What is expected:
Since only part of the material below is wanted, output exactly the lines from the one with "Answer: calculated E_g (direct) 5.160 eV" up to and including the one with "A: The calculated E_g (direct) is 1.881 eV.".

Data supplied: Begin

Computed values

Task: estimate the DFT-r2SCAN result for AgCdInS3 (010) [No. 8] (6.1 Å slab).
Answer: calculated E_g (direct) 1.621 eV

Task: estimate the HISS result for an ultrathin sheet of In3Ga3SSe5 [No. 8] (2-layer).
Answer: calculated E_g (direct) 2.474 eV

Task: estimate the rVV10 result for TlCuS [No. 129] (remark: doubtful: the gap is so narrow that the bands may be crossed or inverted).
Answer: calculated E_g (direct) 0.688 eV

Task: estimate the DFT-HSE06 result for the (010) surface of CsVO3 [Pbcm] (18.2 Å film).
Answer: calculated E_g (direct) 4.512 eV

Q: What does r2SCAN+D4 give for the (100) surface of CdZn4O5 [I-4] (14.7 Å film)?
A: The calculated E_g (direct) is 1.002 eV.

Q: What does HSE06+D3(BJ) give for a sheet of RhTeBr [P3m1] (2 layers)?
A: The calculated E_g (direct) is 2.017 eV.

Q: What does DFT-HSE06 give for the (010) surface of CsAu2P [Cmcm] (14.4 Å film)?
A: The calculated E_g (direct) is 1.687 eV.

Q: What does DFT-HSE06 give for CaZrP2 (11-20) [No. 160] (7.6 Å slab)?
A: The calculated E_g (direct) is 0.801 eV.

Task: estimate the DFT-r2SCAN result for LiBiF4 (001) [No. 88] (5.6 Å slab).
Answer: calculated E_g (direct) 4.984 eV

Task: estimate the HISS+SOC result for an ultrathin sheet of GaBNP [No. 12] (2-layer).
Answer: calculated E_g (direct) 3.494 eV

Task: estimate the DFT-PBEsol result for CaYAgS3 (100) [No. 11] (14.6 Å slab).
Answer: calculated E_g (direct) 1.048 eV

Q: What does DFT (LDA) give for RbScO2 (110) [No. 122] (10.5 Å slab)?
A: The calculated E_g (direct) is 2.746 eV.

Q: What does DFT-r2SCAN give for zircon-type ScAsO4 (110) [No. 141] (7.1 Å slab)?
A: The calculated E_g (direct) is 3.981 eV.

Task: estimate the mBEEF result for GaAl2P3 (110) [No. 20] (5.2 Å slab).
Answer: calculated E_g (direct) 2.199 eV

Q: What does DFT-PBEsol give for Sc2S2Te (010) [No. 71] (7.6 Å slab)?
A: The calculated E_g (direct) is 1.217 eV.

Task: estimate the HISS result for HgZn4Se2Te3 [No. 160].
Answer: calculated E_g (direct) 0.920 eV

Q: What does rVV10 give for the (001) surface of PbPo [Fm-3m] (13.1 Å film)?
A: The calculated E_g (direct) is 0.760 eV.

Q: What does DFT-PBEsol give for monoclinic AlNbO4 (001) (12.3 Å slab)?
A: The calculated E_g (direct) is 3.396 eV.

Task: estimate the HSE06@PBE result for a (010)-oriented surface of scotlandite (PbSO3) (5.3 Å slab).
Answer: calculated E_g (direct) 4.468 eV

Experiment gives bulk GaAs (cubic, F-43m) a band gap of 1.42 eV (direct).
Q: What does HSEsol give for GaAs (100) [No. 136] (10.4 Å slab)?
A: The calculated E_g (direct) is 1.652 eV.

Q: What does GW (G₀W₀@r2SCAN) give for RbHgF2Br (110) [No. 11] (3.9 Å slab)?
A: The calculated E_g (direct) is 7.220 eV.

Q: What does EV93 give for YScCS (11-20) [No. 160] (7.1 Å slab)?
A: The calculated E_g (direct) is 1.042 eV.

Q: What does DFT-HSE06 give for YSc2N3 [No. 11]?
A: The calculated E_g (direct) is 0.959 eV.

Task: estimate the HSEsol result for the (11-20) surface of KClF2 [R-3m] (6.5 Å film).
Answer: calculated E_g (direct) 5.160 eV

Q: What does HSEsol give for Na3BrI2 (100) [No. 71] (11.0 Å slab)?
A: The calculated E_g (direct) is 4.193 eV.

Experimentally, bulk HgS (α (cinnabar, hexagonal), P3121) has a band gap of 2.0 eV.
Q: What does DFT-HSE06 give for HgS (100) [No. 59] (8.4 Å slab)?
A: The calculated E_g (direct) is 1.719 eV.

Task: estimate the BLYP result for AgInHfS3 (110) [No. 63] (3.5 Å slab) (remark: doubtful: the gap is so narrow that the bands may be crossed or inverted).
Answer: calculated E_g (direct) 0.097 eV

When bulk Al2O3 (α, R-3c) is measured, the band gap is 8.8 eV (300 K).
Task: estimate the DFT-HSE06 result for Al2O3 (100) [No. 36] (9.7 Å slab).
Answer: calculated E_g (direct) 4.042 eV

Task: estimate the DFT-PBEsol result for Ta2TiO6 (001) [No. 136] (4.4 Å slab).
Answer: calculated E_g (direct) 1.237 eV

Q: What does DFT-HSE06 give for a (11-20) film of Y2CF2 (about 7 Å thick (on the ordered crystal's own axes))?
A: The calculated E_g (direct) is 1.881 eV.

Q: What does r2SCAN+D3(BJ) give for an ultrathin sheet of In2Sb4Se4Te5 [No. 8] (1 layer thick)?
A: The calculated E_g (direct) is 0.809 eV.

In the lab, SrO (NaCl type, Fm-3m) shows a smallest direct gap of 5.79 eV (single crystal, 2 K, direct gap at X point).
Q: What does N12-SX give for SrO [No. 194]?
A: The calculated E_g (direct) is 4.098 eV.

Data supplied: End

The answer:
Answer: calculated E_g (direct) 5.160 eV

Q: What does HSEsol give for Na3BrI2 (100) [No. 71] (11.0 Å slab)?
A: The calculated E_g (direct) is 4.193 eV.

Experimentally, bulk HgS (α (cinnabar, hexagonal), P3121) has a band gap of 2.0 eV.
Q: What does DFT-HSE06 give for HgS (100) [No. 59] (8.4 Å slab)?
A: The calculated E_g (direct) is 1.719 eV.

Task: estimate the BLYP result for AgInHfS3 (110) [No. 63] (3.5 Å slab) (remark: doubtful: the gap is so narrow that the bands may be crossed or inverted).
Answer: calculated E_g (direct) 0.097 eV

When bulk Al2O3 (α, R-3c) is measured, the band gap is 8.8 eV (300 K).
Task: estimate the DFT-HSE06 result for Al2O3 (100) [No. 36] (9.7 Å slab).
Answer: calculated E_g (direct) 4.042 eV

Task: estimate the DFT-PBEsol result for Ta2TiO6 (001) [No. 136] (4.4 Å slab).
Answer: calculated E_g (direct) 1.237 eV

Q: What does DFT-HSE06 give for a (11-20) film of Y2CF2 (about 7 Å thick (on the ordered crystal's own axes))?
A: The calculated E_g (direct) is 1.881 eV.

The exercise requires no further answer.